**Requirement**.
Give back the full listing exactly as it appears below.

**Provided records**.
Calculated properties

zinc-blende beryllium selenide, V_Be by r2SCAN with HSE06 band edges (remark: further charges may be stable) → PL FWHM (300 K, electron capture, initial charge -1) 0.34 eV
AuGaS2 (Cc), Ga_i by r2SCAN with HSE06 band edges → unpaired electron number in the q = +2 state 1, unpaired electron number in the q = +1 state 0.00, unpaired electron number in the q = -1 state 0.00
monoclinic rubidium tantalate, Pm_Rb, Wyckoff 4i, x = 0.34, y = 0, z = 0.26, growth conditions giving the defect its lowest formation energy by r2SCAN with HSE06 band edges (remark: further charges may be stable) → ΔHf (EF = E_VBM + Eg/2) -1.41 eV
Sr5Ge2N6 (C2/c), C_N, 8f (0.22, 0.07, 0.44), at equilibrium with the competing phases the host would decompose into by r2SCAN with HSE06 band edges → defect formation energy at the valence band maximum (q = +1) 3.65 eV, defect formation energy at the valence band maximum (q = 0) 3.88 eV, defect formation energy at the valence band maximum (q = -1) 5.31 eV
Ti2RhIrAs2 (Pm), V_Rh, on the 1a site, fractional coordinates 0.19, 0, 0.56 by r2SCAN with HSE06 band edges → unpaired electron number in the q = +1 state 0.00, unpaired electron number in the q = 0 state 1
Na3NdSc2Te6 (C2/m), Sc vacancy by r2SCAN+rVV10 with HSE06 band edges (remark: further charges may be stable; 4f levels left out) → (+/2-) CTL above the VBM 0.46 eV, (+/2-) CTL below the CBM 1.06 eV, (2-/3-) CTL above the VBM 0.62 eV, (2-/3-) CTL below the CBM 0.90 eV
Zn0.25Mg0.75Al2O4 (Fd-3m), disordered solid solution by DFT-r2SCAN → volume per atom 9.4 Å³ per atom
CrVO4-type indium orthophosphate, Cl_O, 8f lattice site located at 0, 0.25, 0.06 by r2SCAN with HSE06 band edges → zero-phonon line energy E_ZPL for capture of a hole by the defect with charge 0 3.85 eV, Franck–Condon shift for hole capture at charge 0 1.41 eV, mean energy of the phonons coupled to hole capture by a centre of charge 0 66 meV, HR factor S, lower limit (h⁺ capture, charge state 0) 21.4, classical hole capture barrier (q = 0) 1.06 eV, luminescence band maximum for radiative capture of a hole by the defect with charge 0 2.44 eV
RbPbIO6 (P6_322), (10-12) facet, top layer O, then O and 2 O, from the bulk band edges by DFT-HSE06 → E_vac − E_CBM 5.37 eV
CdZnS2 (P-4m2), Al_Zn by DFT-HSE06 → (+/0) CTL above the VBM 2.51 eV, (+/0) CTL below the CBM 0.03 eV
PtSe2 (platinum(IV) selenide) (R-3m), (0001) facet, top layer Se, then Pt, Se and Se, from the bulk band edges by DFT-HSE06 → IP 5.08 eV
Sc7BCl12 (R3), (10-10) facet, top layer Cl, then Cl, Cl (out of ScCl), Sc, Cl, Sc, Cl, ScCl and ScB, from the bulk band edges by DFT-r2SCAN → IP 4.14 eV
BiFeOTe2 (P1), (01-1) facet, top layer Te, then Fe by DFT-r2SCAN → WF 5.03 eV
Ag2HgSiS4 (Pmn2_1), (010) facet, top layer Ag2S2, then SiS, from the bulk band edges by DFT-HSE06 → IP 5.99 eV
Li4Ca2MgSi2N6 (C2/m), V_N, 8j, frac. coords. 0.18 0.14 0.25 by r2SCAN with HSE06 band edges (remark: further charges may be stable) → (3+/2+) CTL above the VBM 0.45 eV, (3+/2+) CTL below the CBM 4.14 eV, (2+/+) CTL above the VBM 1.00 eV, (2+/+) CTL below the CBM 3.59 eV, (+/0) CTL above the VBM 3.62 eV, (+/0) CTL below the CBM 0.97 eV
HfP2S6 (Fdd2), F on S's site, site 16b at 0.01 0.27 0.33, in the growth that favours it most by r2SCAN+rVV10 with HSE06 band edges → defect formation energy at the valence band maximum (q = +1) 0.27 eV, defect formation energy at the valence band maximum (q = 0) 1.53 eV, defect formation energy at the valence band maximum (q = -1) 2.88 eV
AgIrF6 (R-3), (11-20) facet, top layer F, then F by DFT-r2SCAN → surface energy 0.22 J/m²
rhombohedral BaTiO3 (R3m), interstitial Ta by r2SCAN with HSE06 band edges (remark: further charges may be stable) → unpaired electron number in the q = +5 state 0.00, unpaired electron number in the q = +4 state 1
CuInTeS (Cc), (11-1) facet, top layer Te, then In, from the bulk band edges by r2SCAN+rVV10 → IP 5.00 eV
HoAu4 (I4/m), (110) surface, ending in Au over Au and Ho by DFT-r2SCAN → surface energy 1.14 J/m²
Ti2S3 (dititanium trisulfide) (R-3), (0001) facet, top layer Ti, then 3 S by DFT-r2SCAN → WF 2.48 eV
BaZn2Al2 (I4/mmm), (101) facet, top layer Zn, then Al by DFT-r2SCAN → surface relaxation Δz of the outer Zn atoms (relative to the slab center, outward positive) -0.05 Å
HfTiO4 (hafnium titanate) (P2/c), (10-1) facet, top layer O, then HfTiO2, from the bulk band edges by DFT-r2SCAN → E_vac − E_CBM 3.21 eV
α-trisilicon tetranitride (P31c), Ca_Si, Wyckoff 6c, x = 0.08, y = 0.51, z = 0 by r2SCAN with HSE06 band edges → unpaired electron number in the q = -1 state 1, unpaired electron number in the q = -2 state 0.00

**Solution for this problem**.
Calculated properties

zinc-blende beryllium selenide, V_Be by r2SCAN with HSE06 band edges (remark: further charges may be stable) → PL FWHM (300 K, electron capture, initial charge -1) 0.34 eV
AuGaS2 (Cc), Ga_i by r2SCAN with HSE06 band edges → unpaired electron number in the q = +2 state 1, unpaired electron number in the q = +1 state 0.00, unpaired electron number in the q = -1 state 0.00
monoclinic rubidium tantalate, Pm_Rb, Wyckoff 4i, x = 0.34, y = 0, z = 0.26, growth conditions giving the defect its lowest formation energy by r2SCAN with HSE06 band edges (remark: further charges may be stable) → ΔHf (EF = E_VBM + Eg/2) -1.41 eV
Sr5Ge2N6 (C2/c), C_N, 8f (0.22, 0.07, 0.44), at equilibrium with the competing phases the host would decompose into by r2SCAN with HSE06 band edges → defect formation energy at the valence band maximum (q = +1) 3.65 eV, defect formation energy at the valence band maximum (q = 0) 3.88 eV, defect formation energy at the valence band maximum (q = -1) 5.31 eV
Ti2RhIrAs2 (Pm), V_Rh, on the 1a site, fractional coordinates 0.19, 0, 0.56 by r2SCAN with HSE06 band edges → unpaired electron number in the q = +1 state 0.00, unpaired electron number in the q = 0 state 1
Na3NdSc2Te6 (C2/m), Sc vacancy by r2SCAN+rVV10 with HSE06 band edges (remark: further charges may be stable; 4f levels left out) → (+/2-) CTL above the VBM 0.46 eV, (+/2-) CTL below the CBM 1.06 eV, (2-/3-) CTL above the VBM 0.62 eV, (2-/3-) CTL below the CBM 0.90 eV
Zn0.25Mg0.75Al2O4 (Fd-3m), disordered solid solution by DFT-r2SCAN → volume per atom 9.4 Å³ per atom
CrVO4-type indium orthophosphate, Cl_O, 8f lattice site located at 0, 0.25, 0.06 by r2SCAN with HSE06 band edges → zero-phonon line energy E_ZPL for capture of a hole by the defect with charge 0 3.85 eV, Franck–Condon shift for hole capture at charge 0 1.41 eV, mean energy of the phonons coupled to hole capture by a centre of charge 0 66 meV, HR factor S, lower limit (h⁺ capture, charge state 0) 21.4, classical hole capture barrier (q = 0) 1.06 eV, luminescence band maximum for radiative capture of a hole by the defect with charge 0 2.44 eV
RbPbIO6 (P6_322), (10-12) facet, top layer O, then O and 2 O, from the bulk band edges by DFT-HSE06 → E_vac − E_CBM 5.37 eV
CdZnS2 (P-4m2), Al_Zn by DFT-HSE06 → (+/0) CTL above the VBM 2.51 eV, (+/0) CTL below the CBM 0.03 eV
PtSe2 (platinum(IV) selenide) (R-3m), (0001) facet, top layer Se, then Pt, Se and Se, from the bulk band edges by DFT-HSE06 → IP 5.08 eV
Sc7BCl12 (R3), (10-10) facet, top layer Cl, then Cl, Cl (out of ScCl), Sc, Cl, Sc, Cl, ScCl and ScB, from the bulk band edges by DFT-r2SCAN → IP 4.14 eV
BiFeOTe2 (P1), (01-1) facet, top layer Te, then Fe by DFT-r2SCAN → WF 5.03 eV
Ag2HgSiS4 (Pmn2_1), (010) facet, top layer Ag2S2, then SiS, from the bulk band edges by DFT-HSE06 → IP 5.99 eV
Li4Ca2MgSi2N6 (C2/m), V_N, 8j, frac. coords. 0.18 0.14 0.25 by r2SCAN with HSE06 band edges (remark: further charges may be stable) → (3+/2+) CTL above the VBM 0.45 eV, (3+/2+) CTL below the CBM 4.14 eV, (2+/+) CTL above the VBM 1.00 eV, (2+/+) CTL below the CBM 3.59 eV, (+/0) CTL above the VBM 3.62 eV, (+/0) CTL below the CBM 0.97 eV
HfP2S6 (Fdd2), F on S's site, site 16b at 0.01 0.27 0.33, in the growth that favours it most by r2SCAN+rVV10 with HSE06 band edges → defect formation energy at the valence band maximum (q = +1) 0.27 eV, defect formation energy at the valence band maximum (q = 0) 1.53 eV, defect formation energy at the valence band maximum (q = -1) 2.88 eV
AgIrF6 (R-3), (11-20) facet, top layer F, then F by DFT-r2SCAN → surface energy 0.22 J/m²
rhombohedral BaTiO3 (R3m), interstitial Ta by r2SCAN with HSE06 band edges (remark: further charges may be stable) → unpaired electron number in the q = +5 state 0.00, unpaired electron number in the q = +4 state 1
CuInTeS (Cc), (11-1) facet, top layer Te, then In, from the bulk band edges by r2SCAN+rVV10 → IP 5.00 eV
HoAu4 (I4/m), (110) surface, ending in Au over Au and Ho by DFT-r2SCAN → surface energy 1.14 J/m²
Ti2S3 (dititanium trisulfide) (R-3), (0001) facet, top layer Ti, then 3 S by DFT-r2SCAN → WF 2.48 eV
BaZn2Al2 (I4/mmm), (101) facet, top layer Zn, then Al by DFT-r2SCAN → surface relaxation Δz of the outer Zn atoms (relative to the slab center, outward positive) -0.05 Å
HfTiO4 (hafnium titanate) (P2/c), (10-1) facet, top layer O, then HfTiO2, from the bulk band edges by DFT-r2SCAN → E_vac − E_CBM 3.21 eV
α-trisilicon tetranitride (P31c), Ca_Si, Wyckoff 6c, x = 0.08, y = 0.51, z = 0 by r2SCAN with HSE06 band edges → unpaired electron number in the q = -1 state 1, unpaired electron number in the q = -2 state 0.00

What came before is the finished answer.